Reproduce exactly the lines below, from the first through the one containing "[r2SCAN meta-GGA] tetragonal BaPtZnSn₂", and nothing more.

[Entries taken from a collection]

--------------------

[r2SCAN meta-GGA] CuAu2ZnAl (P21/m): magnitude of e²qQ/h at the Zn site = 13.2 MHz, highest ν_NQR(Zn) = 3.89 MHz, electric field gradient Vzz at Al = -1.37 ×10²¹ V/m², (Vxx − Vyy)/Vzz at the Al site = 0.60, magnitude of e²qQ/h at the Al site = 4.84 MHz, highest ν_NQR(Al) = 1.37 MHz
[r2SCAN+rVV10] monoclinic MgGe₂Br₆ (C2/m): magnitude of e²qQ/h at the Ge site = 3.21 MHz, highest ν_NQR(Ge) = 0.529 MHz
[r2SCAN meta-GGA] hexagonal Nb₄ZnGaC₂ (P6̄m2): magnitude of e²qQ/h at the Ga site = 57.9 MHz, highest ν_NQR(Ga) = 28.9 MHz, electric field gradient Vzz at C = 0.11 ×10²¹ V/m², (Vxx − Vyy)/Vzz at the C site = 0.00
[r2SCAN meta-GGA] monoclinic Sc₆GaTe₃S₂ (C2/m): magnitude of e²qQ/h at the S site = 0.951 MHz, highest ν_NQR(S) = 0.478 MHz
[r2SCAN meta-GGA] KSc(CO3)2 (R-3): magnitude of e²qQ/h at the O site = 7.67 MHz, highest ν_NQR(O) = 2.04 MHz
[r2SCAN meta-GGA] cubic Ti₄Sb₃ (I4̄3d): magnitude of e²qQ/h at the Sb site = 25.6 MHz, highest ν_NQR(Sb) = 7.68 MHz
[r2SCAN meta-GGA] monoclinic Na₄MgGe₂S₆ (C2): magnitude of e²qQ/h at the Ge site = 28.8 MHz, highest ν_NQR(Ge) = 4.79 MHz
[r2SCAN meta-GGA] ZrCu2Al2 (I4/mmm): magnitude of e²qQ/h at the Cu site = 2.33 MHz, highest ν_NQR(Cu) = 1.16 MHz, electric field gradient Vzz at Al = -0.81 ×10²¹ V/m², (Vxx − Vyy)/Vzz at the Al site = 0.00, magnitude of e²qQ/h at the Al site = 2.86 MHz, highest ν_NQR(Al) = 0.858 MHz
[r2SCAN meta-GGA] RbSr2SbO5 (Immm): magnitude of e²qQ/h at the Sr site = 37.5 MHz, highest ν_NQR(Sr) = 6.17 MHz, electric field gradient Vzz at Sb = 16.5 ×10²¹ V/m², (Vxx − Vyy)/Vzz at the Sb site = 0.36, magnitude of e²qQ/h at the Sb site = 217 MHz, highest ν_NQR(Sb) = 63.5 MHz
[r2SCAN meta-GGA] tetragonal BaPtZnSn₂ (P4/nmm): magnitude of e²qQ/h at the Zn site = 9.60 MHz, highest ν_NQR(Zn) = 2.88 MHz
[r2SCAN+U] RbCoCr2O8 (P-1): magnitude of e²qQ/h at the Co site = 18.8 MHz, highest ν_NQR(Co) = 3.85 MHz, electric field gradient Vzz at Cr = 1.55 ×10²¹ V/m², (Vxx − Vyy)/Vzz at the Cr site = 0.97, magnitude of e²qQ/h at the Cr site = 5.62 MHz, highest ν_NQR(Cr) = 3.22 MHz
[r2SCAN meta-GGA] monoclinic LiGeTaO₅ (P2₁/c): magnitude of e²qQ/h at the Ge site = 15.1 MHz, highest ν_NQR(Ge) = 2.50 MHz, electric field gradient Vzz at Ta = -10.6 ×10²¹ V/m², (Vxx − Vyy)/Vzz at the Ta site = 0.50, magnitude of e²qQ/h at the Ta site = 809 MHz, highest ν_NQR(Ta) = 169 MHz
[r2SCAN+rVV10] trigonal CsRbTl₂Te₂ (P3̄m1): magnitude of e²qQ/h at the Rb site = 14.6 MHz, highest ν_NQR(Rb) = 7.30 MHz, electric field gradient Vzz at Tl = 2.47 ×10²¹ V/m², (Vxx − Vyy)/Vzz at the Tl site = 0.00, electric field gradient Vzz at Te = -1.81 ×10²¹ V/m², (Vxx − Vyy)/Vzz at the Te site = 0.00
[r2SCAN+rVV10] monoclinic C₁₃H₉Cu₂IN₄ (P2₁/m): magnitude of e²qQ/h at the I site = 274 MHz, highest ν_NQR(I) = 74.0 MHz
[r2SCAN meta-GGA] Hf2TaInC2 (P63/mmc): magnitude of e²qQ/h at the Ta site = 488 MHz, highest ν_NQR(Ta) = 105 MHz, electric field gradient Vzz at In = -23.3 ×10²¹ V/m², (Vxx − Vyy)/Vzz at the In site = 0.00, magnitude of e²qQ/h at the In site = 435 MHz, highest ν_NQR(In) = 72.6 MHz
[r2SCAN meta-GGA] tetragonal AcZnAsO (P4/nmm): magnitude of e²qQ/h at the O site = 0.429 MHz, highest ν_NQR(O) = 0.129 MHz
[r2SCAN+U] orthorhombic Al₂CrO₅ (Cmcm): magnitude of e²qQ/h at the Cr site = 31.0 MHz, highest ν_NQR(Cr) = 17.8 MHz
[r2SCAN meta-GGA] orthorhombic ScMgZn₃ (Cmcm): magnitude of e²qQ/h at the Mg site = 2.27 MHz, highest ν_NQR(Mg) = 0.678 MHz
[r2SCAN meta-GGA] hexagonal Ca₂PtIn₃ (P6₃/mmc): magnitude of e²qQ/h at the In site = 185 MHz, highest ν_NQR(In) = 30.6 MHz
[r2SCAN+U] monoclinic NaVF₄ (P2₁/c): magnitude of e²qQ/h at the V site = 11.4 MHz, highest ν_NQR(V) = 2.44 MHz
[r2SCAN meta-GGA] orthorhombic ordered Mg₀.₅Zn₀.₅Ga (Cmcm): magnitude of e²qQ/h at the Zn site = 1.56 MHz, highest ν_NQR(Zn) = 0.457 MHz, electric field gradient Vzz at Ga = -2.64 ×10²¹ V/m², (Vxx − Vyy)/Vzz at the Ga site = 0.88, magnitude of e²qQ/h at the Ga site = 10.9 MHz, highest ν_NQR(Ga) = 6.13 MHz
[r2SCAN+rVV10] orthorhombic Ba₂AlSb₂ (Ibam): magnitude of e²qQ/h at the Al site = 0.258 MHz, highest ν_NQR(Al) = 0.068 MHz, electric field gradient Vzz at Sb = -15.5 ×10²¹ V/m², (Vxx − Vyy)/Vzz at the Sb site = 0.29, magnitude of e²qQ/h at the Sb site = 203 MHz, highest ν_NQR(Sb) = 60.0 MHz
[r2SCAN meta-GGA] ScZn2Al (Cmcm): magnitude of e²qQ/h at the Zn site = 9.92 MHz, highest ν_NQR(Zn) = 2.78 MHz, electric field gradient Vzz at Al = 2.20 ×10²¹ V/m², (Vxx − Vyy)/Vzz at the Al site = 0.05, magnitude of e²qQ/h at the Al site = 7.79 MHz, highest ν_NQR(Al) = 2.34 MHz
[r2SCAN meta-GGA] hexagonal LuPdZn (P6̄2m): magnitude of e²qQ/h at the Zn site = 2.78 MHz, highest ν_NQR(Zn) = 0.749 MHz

--------------------

Written answer ->
[r2SCAN meta-GGA] CuAu2ZnAl (P21/m): magnitude of e²qQ/h at the Zn site = 13.2 MHz, highest ν_NQR(Zn) = 3.89 MHz, electric field gradient Vzz at Al = -1.37 ×10²¹ V/m², (Vxx − Vyy)/Vzz at the Al site = 0.60, magnitude of e²qQ/h at the Al site = 4.84 MHz, highest ν_NQR(Al) = 1.37 MHz
[r2SCAN+rVV10] monoclinic MgGe₂Br₆ (C2/m): magnitude of e²qQ/h at the Ge site = 3.21 MHz, highest ν_NQR(Ge) = 0.529 MHz
[r2SCAN meta-GGA] hexagonal Nb₄ZnGaC₂ (P6̄m2): magnitude of e²qQ/h at the Ga site = 57.9 MHz, highest ν_NQR(Ga) = 28.9 MHz, electric field gradient Vzz at C = 0.11 ×10²¹ V/m², (Vxx − Vyy)/Vzz at the C site = 0.00
[r2SCAN meta-GGA] monoclinic Sc₆GaTe₃S₂ (C2/m): magnitude of e²qQ/h at the S site = 0.951 MHz, highest ν_NQR(S) = 0.478 MHz
[r2SCAN meta-GGA] KSc(CO3)2 (R-3): magnitude of e²qQ/h at the O site = 7.67 MHz, highest ν_NQR(O) = 2.04 MHz
[r2SCAN meta-GGA] cubic Ti₄Sb₃ (I4̄3d): magnitude of e²qQ/h at the Sb site = 25.6 MHz, highest ν_NQR(Sb) = 7.68 MHz
[r2SCAN meta-GGA] monoclinic Na₄MgGe₂S₆ (C2): magnitude of e²qQ/h at the Ge site = 28.8 MHz, highest ν_NQR(Ge) = 4.79 MHz
[r2SCAN meta-GGA] ZrCu2Al2 (I4/mmm): magnitude of e²qQ/h at the Cu site = 2.33 MHz, highest ν_NQR(Cu) = 1.16 MHz, electric field gradient Vzz at Al = -0.81 ×10²¹ V/m², (Vxx − Vyy)/Vzz at the Al site = 0.00, magnitude of e²qQ/h at the Al site = 2.86 MHz, highest ν_NQR(Al) = 0.858 MHz
[r2SCAN meta-GGA] RbSr2SbO5 (Immm): magnitude of e²qQ/h at the Sr site = 37.5 MHz, highest ν_NQR(Sr) = 6.17 MHz, electric field gradient Vzz at Sb = 16.5 ×10²¹ V/m², (Vxx − Vyy)/Vzz at the Sb site = 0.36, magnitude of e²qQ/h at the Sb site = 217 MHz, highest ν_NQR(Sb) = 63.5 MHz
[r2SCAN meta-GGA] tetragonal BaPtZnSn₂ (P4/nmm): magnitude of e²qQ/h at the Zn site = 9.60 MHz, highest ν_NQR(Zn) = 2.88 MHz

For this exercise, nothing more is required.